#### [What you will do]
Whichever lines include the word "charge", copy them as they appear in the data.

#### [Data records]
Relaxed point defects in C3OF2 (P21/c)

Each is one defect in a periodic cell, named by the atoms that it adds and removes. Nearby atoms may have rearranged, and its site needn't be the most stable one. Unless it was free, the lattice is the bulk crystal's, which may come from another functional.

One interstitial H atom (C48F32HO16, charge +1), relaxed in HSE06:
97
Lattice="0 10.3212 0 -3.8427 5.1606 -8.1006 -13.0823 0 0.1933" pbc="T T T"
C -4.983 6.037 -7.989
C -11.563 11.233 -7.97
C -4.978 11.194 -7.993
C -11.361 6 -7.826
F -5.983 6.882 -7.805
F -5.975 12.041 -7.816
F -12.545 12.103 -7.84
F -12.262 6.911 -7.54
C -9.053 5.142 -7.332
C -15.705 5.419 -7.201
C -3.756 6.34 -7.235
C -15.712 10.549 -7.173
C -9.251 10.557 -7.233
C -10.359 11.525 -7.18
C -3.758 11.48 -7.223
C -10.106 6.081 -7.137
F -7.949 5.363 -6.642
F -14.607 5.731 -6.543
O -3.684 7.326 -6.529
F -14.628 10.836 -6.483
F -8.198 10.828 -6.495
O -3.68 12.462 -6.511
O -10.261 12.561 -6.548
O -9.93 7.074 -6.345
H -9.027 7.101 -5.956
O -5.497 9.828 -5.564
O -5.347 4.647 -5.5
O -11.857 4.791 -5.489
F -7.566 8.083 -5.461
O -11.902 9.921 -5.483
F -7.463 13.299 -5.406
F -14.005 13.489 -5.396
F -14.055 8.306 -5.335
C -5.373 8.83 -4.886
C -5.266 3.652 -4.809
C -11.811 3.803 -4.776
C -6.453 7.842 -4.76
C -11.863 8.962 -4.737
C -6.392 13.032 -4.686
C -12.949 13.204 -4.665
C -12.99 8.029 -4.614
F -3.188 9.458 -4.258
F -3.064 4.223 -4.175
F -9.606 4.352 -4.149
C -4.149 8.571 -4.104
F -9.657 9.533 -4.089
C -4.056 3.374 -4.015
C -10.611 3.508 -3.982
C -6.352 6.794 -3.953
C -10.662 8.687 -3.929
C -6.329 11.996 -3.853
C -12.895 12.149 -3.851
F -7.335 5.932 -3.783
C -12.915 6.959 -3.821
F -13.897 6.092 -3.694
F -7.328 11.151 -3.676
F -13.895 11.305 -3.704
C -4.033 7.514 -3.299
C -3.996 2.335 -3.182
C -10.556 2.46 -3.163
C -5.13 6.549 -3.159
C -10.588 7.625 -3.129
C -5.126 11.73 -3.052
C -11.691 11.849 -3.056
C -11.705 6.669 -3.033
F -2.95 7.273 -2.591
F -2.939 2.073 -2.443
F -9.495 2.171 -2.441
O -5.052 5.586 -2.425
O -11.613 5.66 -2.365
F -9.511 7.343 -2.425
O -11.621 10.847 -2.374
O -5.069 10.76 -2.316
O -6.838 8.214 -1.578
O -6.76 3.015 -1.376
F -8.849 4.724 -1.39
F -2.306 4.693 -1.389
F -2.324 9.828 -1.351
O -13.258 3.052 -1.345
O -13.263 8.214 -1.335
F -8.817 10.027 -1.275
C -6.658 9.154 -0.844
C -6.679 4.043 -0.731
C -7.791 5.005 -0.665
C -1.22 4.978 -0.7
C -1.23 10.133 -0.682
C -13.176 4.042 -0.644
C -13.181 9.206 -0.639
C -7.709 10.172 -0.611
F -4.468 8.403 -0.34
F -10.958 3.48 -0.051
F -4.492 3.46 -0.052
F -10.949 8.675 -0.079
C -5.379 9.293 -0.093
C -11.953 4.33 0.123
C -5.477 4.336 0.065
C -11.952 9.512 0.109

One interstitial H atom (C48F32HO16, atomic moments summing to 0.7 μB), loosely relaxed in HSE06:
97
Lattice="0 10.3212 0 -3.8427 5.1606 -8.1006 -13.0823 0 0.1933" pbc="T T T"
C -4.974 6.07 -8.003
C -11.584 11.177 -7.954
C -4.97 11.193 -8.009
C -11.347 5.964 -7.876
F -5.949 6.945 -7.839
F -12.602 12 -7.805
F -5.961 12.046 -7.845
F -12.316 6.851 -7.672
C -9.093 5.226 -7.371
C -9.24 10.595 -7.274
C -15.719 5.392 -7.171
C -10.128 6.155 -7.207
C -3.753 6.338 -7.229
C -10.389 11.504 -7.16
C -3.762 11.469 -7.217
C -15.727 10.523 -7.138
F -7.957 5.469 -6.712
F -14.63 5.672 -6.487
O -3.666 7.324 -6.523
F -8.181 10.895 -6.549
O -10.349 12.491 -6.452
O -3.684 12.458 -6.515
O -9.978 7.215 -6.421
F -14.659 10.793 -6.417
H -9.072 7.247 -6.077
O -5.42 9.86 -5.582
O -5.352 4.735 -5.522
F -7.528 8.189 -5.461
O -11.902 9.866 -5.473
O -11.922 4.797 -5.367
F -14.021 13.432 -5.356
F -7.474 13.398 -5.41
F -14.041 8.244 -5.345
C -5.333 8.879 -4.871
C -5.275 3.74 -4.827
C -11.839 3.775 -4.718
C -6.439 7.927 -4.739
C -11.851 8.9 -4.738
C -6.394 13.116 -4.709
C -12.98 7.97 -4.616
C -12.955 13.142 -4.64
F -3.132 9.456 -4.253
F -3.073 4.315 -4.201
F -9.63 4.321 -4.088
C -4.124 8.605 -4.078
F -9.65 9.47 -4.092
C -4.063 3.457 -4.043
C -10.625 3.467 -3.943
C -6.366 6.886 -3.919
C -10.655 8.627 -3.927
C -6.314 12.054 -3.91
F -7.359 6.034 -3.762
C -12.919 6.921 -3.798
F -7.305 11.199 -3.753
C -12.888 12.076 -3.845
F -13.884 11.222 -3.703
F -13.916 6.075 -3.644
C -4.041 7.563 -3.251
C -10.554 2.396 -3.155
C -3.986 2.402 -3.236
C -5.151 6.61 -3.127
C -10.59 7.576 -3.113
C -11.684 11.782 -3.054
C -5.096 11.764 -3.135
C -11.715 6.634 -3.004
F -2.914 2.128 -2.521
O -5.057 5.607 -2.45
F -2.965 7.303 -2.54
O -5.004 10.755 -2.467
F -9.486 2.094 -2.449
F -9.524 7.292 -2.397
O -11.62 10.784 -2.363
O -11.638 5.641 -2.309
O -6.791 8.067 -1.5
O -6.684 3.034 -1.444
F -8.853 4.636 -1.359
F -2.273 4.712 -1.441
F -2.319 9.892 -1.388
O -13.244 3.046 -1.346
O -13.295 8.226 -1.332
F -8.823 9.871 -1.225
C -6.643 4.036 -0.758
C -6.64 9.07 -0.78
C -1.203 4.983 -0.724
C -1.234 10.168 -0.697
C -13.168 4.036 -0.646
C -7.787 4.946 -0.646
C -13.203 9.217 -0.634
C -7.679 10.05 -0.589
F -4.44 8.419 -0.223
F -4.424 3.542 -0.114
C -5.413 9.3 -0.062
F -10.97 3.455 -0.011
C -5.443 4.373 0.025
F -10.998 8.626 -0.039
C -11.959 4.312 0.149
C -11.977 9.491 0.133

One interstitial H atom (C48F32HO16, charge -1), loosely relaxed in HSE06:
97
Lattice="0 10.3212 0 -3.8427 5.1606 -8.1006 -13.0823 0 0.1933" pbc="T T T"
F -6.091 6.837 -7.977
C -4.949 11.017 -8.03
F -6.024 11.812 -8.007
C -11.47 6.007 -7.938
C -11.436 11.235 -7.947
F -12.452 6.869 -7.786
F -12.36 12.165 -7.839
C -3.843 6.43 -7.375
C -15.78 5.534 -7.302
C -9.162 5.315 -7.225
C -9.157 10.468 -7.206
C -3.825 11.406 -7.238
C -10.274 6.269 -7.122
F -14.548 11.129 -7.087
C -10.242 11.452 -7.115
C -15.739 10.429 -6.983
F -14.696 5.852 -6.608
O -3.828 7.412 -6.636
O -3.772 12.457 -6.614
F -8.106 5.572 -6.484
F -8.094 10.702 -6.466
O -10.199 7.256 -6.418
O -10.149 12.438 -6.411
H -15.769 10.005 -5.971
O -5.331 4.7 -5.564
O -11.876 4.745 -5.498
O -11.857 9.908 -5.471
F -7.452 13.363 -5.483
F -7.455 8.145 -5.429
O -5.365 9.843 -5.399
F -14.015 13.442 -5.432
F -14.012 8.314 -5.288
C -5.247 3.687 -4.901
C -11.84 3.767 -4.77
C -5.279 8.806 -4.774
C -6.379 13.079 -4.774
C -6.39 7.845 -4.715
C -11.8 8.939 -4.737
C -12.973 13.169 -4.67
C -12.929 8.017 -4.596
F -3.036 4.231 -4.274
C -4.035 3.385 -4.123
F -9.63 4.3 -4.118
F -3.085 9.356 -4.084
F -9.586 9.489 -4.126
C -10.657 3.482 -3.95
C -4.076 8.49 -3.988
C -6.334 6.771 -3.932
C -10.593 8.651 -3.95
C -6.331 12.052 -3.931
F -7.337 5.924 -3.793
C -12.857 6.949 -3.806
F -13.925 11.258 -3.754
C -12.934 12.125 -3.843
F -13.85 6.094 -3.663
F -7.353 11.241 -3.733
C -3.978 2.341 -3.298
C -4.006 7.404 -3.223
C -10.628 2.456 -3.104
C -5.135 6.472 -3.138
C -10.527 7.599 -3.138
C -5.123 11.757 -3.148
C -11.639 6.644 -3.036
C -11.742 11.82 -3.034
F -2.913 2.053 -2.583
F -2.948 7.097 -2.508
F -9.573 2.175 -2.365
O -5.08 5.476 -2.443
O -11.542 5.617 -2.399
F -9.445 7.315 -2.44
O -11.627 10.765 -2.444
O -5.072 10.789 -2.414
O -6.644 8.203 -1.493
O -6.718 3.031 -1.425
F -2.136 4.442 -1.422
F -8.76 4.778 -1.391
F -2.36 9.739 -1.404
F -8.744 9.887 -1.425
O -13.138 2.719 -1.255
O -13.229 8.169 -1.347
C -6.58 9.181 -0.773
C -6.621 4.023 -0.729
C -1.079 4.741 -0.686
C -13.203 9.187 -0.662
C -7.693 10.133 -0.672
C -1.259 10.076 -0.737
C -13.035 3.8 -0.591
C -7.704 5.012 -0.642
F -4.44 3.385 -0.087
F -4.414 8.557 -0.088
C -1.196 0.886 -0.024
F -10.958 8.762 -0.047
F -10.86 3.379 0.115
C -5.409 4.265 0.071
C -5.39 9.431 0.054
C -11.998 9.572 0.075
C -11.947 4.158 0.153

#### [Solution]
One interstitial H atom (C48F32HO16, charge +1), relaxed in HSE06:
One interstitial H atom (C48F32HO16, charge -1), loosely relaxed in HSE06:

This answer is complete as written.